* TASK STATEMENT: Where does the word "salt" appear in the entries below? Copy each line that holds it.

········

Machine-learning estimates, not calculations

Y(0001) on ZrSi(111) (FeB structure) / ML-estimated r²SCAN+rVV10 (remark: this method has passed no lab check, and failed one on pairs that react) / work of separation W_sep 2.58 J/m²
CrB-type NiB(010)/tetragonal Y2BiO2(001) stack / ML-estimated r²SCAN+rVV10 / work of separation W_sep 2.77 J/m²
α-V2C(110)/monoclinic ZrTe3(001) stack / ML-estimated r²SCAN+rVV10 / work of separation W_sep 2.68 J/m²
cubic YMg(110)/trigonal Ni2In3(01-11) stack / ML-estimated r²SCAN+rVV10 / work of separation W_sep 2.27 J/m²
Fm-3m Pb(111) on Pmn21 Cu2MgSiSe4(110) / ML-estimated r²SCAN+rVV10 (remark: this method failed a lab check: work of separation) / work of separation W_sep 0.39 J/m²
orthorhombic Ag3Sn(001)/hexagonal AuSn(0001) stack / ML-estimated r²SCAN+rVV10 / work of separation W_sep 1.83 J/m²
oP10-CrB4(100)/orthorhombic Cr3C2(001) stack / ML-estimated r²SCAN+rVV10 / work of separation W_sep 6.84 J/m²
fcc Al(111)/β-Ba2TiO4(001) stack / ML-estimated r²SCAN+rVV10 (remark: this method failed a lab check: work of separation) / work of separation W_sep 0.82 J/m²
P-3m1 Sm2O2S(01-11) on P42/mmc PtS(110) / ML-estimated r²SCAN+rVV10 / work of separation W_sep 1.08 J/m²
Ruddlesden-Popper Ba2ZrS4(001)/tetragonal WO3(001) stack / ML-estimated r²SCAN+rVV10 / work of separation W_sep 0.36 J/m²
fcc Au(110)/hexagonal Hf5Si3(10-11) stack / ML-estimated r²SCAN+rVV10 / work of separation W_sep 3.84 J/m²
Pb(001) on HfO2(100) (polar orthorhombic hafnia structure) / ML-estimated r²SCAN+rVV10 (remark: this method failed a lab check: a work of adhesion's change between two substrates) / work of separation W_sep 0.45 J/m²
cubic ZnS(110)/trigonal Si3N4(10-10) stack / ML-estimated r²SCAN+rVV10 / work of separation W_sep 1.51 J/m²
TiN(001) deposited on Mo2C(101) (ζ-Fe2N type) / ML-estimated r²SCAN+rVV10 (remark: this method has passed no lab check, and failed one on pairs that react) / work of separation W_sep 3.18 J/m²
fcc Rh(100)/rhombohedral Ba3As2O8(01-12) stack / ML-estimated r²SCAN+rVV10 (remark: this method failed a lab check: work of separation) / work of separation W_sep 0.96 J/m²
P63/mmc Zn(0001) on Pnma SrCaGe(100) / ML-estimated r²SCAN+rVV10 (remark: this method failed a lab check: work of separation) / work of separation W_sep 1.13 J/m²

Rough figures, taken from calculations and perturbed at random

Task: estimate the approximate HSE06 result for C on O's site next to Y on Hf's site in polar orthorhombic HfO2 (remark: the host may rearrange around C_O–Y_Hf(+3)).
Answer: ε(+3/+1) − E_V 2.65 eV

Estimated by a model fitted to DFT

Ni$_3$Ge (111)/SnSe$_2$ (0001) interface
functional: surrogate r2SCAN+rVV10
remark: this method failed a lab check: work of separation
work of separation: 1.47 J/m²

CoSn (10-10)/V (111) interface
functional: surrogate r2SCAN+rVV10
work of separation: 4.16 J/m²

cubic TaN (100)/IrAs$_3$ (100) interface
functional: surrogate r2SCAN+rVV10
remark: this method failed a lab check: work of separation
work of separation: 1.73 J/m²

XeF$_4$ (10-2)/Si$_3$Ge (110) [diamond structure (100)] interface
functional: surrogate r2SCAN+rVV10
work of separation: 3.91 J/m²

Machine-learning estimates, not calculations

When a film of cubic Co(110) on cubic CoAl(100) is calculated with ML-estimated r2SCAN+rVV10, the work of separation is 4.6 J/m².
When a film of trigonal CaMg₂As₂(0001) on orthorhombic Sc₂S₃(001) is calculated with ML-estimated r2SCAN+rVV10, the work of separation is 0.76 J/m².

Estimated by a model fitted to DFT

Q: What does ML-predicted r2SCAN+rVV10 give for a cubic SiGe (110)/monoclinic BiO₂ (100) stack?
A: The work of separation is 1.97 J/m².

Task: estimate the ML-predicted r2SCAN+rVV10 result for Fm-3m Ir2P(110) on Pm-3m YB6(110).
Answer: work of separation 4.2 J/m²

Q: What does ML-predicted r2SCAN+rVV10 give for Fm-3m PbTe(110) on Cmc21 HfGeTe4(010)?
A: The work of separation is 0.27 J/m².

Q: What does ML-predicted r2SCAN+rVV10 give for a TaN (101̄1) (P6̄m2)/cubic NiAl (110) stack?
A: The work of separation is 3.71 J/m².

Task: estimate the ML-predicted r2SCAN+rVV10 result for Im-3m K(111) on I41md TaP(103).
Answer: work of separation 1.14 J/m²

Task: estimate the ML-predicted r2SCAN+rVV10 result for a cubic YPt₃ (111)/rhombohedral InF₃ (011̄2) stack (remark: this method failed a lab check: work of separation).
Answer: work of separation 1.58 J/m²

Q: What does ML-predicted r2SCAN+rVV10 give for a cubic YZn (110)/cubic SmRh (111) stack?
A: The work of separation is 2.86 J/m².

Task: estimate the ML-predicted r2SCAN+rVV10 result for C2/m TaSb2(001) on C2/m HgCdO2(11-1) (remark: this method failed a lab check: work of separation).
Answer: work of separation 2.77 J/m²

Task: estimate the ML-predicted r2SCAN+rVV10 result for a monoclinic BaBiO₃ (111)/cubic NaBr (100) stack.
Answer: work of separation 0.46 J/m²

Q: What does ML-predicted r2SCAN+rVV10 give for AgMg (110) on rock salt-structured ZrC (001) (remark: this method has passed no lab check, and failed one on pairs that react)?
A: The work of separation is 1.57 J/m².

Q: What does ML-predicted r2SCAN+rVV10 give for a hexagonal Co (0001)/tetragonal MgGeP₂ (101) stack (remark: this method failed a lab check: work of separation)?
A: The work of separation is 2.27 J/m².

Q: What does ML-predicted r2SCAN+rVV10 give for a hexagonal Zn (0001)/orthorhombic NiGe (001) stack?
A: The work of separation is 1.71 J/m².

Estimates for ideal, clean interfaces

According to surrogate r2SCAN+rVV10, Fddd TiSi2(001) on Im-3m Li(100) has a W_sep of 1.6 J m⁻².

Rough figures, taken from calculations and perturbed at random

crystal & space group & case & theory & remark & result \\
\hline
anatase TiO2 & - & nearest-neighbor pair of a vacant oxygen site and aluminum substituting for titanium & approximate HSE06 & - & +2/+1 ionization level above the VBM 0.59 eV \\
zinc-blende GaAs & F-43m & Mg on Ga's site next to O on As's site & approximate HSE06 & - & thermodynamic 0/-1 level above the valence band 1.24 eV \\
HfO2 & Pca21 & Mg replacing a Hf atom paired with substitutional Ti on the Hf sublattice & approximate HSE06 & the host may rearrange around Mg_Hf–Ti_Hf(+1); a lower state of Mg_Hf–Ti_Hf(+1) may be missing; the host may rearrange around Mg_Hf(+1) & stabilization energy of the pair in Mg_Hf(+1) + Ti_Hf(0) → Mg_Hf–Ti_Hf(+1) 0.74 eV \\
wurtzite AlN & P63mc & nearest-neighbour configuration of Ge on the Al sublattice and an interstitial N atom & approximate HSE06 & - & binding energy when E_F lies at mid-gap 1.22 eV \\
HfZrO4 & Pc & substitutional Ta on the Hf sublattice next to the Hf vacancy, an ordered alloy & approximate HSE06 & - & transition level above valence band (-1/-3) 1.44 eV \\
hexagonal La2O3 & P-3m1 & C on O's site & approximate HSE06 & the host may rearrange around C_O(+6); C_O(+6) may not be converged; the host may rearrange around C_O(+4) & (+6/+4) level measured from the valence band maximum 2.49 eV \\
Al2O3 & C2/m & C_O–V_O pair carrying total charge -2, θ-phase & approximate r2SCAN & At the highest saddle the closed shell isn't the lowest electronic state & long-range migration barrier (along [0 1 0]) 3.55 eV \\
Ni & Fm-3m & manganese hopping via vacancies, fcc, on Ni's site, paired with a vacancy of Ni & approximate r2SCAN & - & migration barrier (in all three dimensions) 1.38 eV \\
Machine-learning estimates, not calculations

Crystal	Functional	Remark	W_sep [J/m²]
cubic CoSi(111) covered by hexagonal Tm(0001)	estimated r2SCAN+rVV10	-	4.43
hexagonal MoN(10-11) covered by trigonal Sb2Te(0001)	estimated r2SCAN+rVV10	-	1.51
tetragonal HfH2(101) covered by tetragonal TaP(101)	estimated r2SCAN+rVV10	-	2.92
tetragonal BaO2(001) covered by hexagonal NiSb(10-11)	estimated r2SCAN+rVV10	this method failed a lab check: work of separation	1.25
cubic YbHg(100) covered by hexagonal Ho(10-10)	estimated r2SCAN+rVV10	-	2.51
cubic KCl(100) covered by hexagonal Cd(10-10)	estimated r2SCAN+rVV10	this method failed a lab check: work of separation	0.26
rhombohedral YOF(0001) covered by rock-salt LuN(100)	estimated r2SCAN+rVV10	-	0.92
Pbcn W2C(111) on Pm-3m LaZn(100)	estimated r2SCAN+rVV10	-	3.36
Pm-3m MgPd(110) on I41/amd Sn(110)	estimated r2SCAN+rVV10	-	1.82
β-KBiS2(11-20) covered by tetragonal TaAs(101)	estimated r2SCAN+rVV10	this method failed a lab check: work of separation	0.98
tetragonal KAlF4(001) covered by cubic YN(100)	estimated r2SCAN+rVV10	-	0.39
cubic Co2MnSi(211) covered by D022 NbGa3(101)	estimated r2SCAN+rVV10	-	3.67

Estimated by a model fitted to DFT

trigonal platinum ditelluride (0001) on a hexagonal niobium nitride (10-10) substrate / ML-estimated r²SCAN+rVV10 / ideal work of separation (W_sep): 0.47 J/m²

········

* EXERCISE SOLUTION:
Q: What does ML-predicted r2SCAN+rVV10 give for AgMg (110) on rock salt-structured ZrC (001) (remark: this method has passed no lab check, and failed one on pairs that react)?
rhombohedral YOF(0001) covered by rock-salt LuN(100)	estimated r2SCAN+rVV10	-	0.92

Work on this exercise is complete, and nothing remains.